• [YOUR TASK]:
Write out every line of the data below exactly as given.

• [THE DATA]:
══════
* silanol-terminated SiO$_2$(101) in the α-cristobalite structure, α$_{OH}$ = 4.9 OH/nm² (single silanols only), reaction O-AlMe(OiPr)* + O3 → O-Al(OiPr)(OOOMe)* (oxidant's insertion; following O-H* + AlMe2(OiPr) → O-AlMe(OiPr)* + CH4; the grafted Al is bonded to one O and one OH of the surface), 1.63 nm² cell: transition-state theory on rev-vdW-DF2//r2SCAN+rVV10 (remark: not checked against measurements; a barrierless path may exist; a lower path may exist; one determinant describes ozone poorly) log10 of the gas-surface reaction rate in s⁻¹ per free site at a reactant gas pressure of 1 Torr and 100 °C 3.6, log10 of the gas-surface reaction rate in s⁻¹ per free site at a reactant gas pressure of 1 Torr and 200 °C 3.2, log10 of the gas-surface reaction rate in s⁻¹ per free site at a reactant gas pressure of 1 Torr and 300 °C 3.1, log10 of the gas-surface reaction rate in s⁻¹ per free site at a reactant gas pressure of 1 Torr and 400 °C 3.0, log10 k (s⁻¹) for barrier crossing from the adsorbed state, 100 °C 11.1, log10 k (s⁻¹) for barrier crossing from the adsorbed state, 200 °C 11.3
* otherwise hydrogen-terminated Si(110) surface, reaction SiHCl3(g) → SiHCl2* + Cl* (dissociative adsorption) at two top atoms that surface each other across a trough (bare Si and bare Si), 1.25 nm² cell: transition-state theory on HSE06-D3(BJ)//r2SCAN+rVV10 (remark: r2SCAN+rVV10 missed its lab check on barriers) log10 of the gas-surface reaction rate in s⁻¹ per free site at a reactant gas pressure of 1 Torr and 400 °C 2.0, log10 of the gas-surface reaction rate in s⁻¹ per free site at a reactant gas pressure of 1 Torr and 600 °C 1.9, log10 of the gas-surface reaction rate in s⁻¹ per free site at a reactant gas pressure of 1 Torr and 800 °C 1.9, log10 of the gas-surface reaction rate in s⁻¹ per free site at a reactant gas pressure of 1 Torr and 1000 °C 1.9, log10 k (s⁻¹) for barrier crossing from the adsorbed state, 400 °C 9.9, log10 k (s⁻¹) for barrier crossing from the adsorbed state, 600 °C 10.4
* Si(001)-(2×1) with all other surface sites capped by H, reaction SiH3CH3(g) → SiH3* + CH3* (dissociative adsorption) at the two atoms of one dimer (bare Ge and bare Ge), 2.36 nm² cell: transition-state theory on rev-vdW-DF2//r2SCAN+rVV10 (remark: r2SCAN+rVV10 missed its lab check on barriers) log10 of the gas-surface reaction rate in s⁻¹ per free site at a reactant gas pressure of 1 Torr and 400 °C -6.3, log10 of the gas-surface reaction rate in s⁻¹ per free site at a reactant gas pressure of 1 Torr and 600 °C -4.4, log10 of the gas-surface reaction rate in s⁻¹ per free site at a reactant gas pressure of 1 Torr and 800 °C -3.1, log10 of the gas-surface reaction rate in s⁻¹ per free site at a reactant gas pressure of 1 Torr and 1000 °C -2.2, log10 k (s⁻¹) for barrier crossing from the adsorbed state, 400 °C 1.4, log10 k (s⁻¹) for barrier crossing from the adsorbed state, 600 °C 3.9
══════
• [ANSWER FOR THIS EXERCISE]:
* silanol-terminated SiO$_2$(101) in the α-cristobalite structure, α$_{OH}$ = 4.9 OH/nm² (single silanols only), reaction O-AlMe(OiPr)* + O3 → O-Al(OiPr)(OOOMe)* (oxidant's insertion; following O-H* + AlMe2(OiPr) → O-AlMe(OiPr)* + CH4; the grafted Al is bonded to one O and one OH of the surface), 1.63 nm² cell: transition-state theory on rev-vdW-DF2//r2SCAN+rVV10 (remark: not checked against measurements; a barrierless path may exist; a lower path may exist; one determinant describes ozone poorly) log10 of the gas-surface reaction rate in s⁻¹ per free site at a reactant gas pressure of 1 Torr and 100 °C 3.6, log10 of the gas-surface reaction rate in s⁻¹ per free site at a reactant gas pressure of 1 Torr and 200 °C 3.2, log10 of the gas-surface reaction rate in s⁻¹ per free site at a reactant gas pressure of 1 Torr and 300 °C 3.1, log10 of the gas-surface reaction rate in s⁻¹ per free site at a reactant gas pressure of 1 Torr and 400 °C 3.0, log10 k (s⁻¹) for barrier crossing from the adsorbed state, 100 °C 11.1, log10 k (s⁻¹) for barrier crossing from the adsorbed state, 200 °C 11.3
* otherwise hydrogen-terminated Si(110) surface, reaction SiHCl3(g) → SiHCl2* + Cl* (dissociative adsorption) at two top atoms that surface each other across a trough (bare Si and bare Si), 1.25 nm² cell: transition-state theory on HSE06-D3(BJ)//r2SCAN+rVV10 (remark: r2SCAN+rVV10 missed its lab check on barriers) log10 of the gas-surface reaction rate in s⁻¹ per free site at a reactant gas pressure of 1 Torr and 400 °C 2.0, log10 of the gas-surface reaction rate in s⁻¹ per free site at a reactant gas pressure of 1 Torr and 600 °C 1.9, log10 of the gas-surface reaction rate in s⁻¹ per free site at a reactant gas pressure of 1 Torr and 800 °C 1.9, log10 of the gas-surface reaction rate in s⁻¹ per free site at a reactant gas pressure of 1 Torr and 1000 °C 1.9, log10 k (s⁻¹) for barrier crossing from the adsorbed state, 400 °C 9.9, log10 k (s⁻¹) for barrier crossing from the adsorbed state, 600 °C 10.4
* Si(001)-(2×1) with all other surface sites capped by H, reaction SiH3CH3(g) → SiH3* + CH3* (dissociative adsorption) at the two atoms of one dimer (bare Ge and bare Ge), 2.36 nm² cell: transition-state theory on rev-vdW-DF2//r2SCAN+rVV10 (remark: r2SCAN+rVV10 missed its lab check on barriers) log10 of the gas-surface reaction rate in s⁻¹ per free site at a reactant gas pressure of 1 Torr and 400 °C -6.3, log10 of the gas-surface reaction rate in s⁻¹ per free site at a reactant gas pressure of 1 Torr and 600 °C -4.4, log10 of the gas-surface reaction rate in s⁻¹ per free site at a reactant gas pressure of 1 Torr and 800 °C -3.1, log10 of the gas-surface reaction rate in s⁻¹ per free site at a reactant gas pressure of 1 Torr and 1000 °C -2.2, log10 k (s⁻¹) for barrier crossing from the adsorbed state, 400 °C 1.4, log10 k (s⁻¹) for barrier crossing from the adsorbed state, 600 °C 3.9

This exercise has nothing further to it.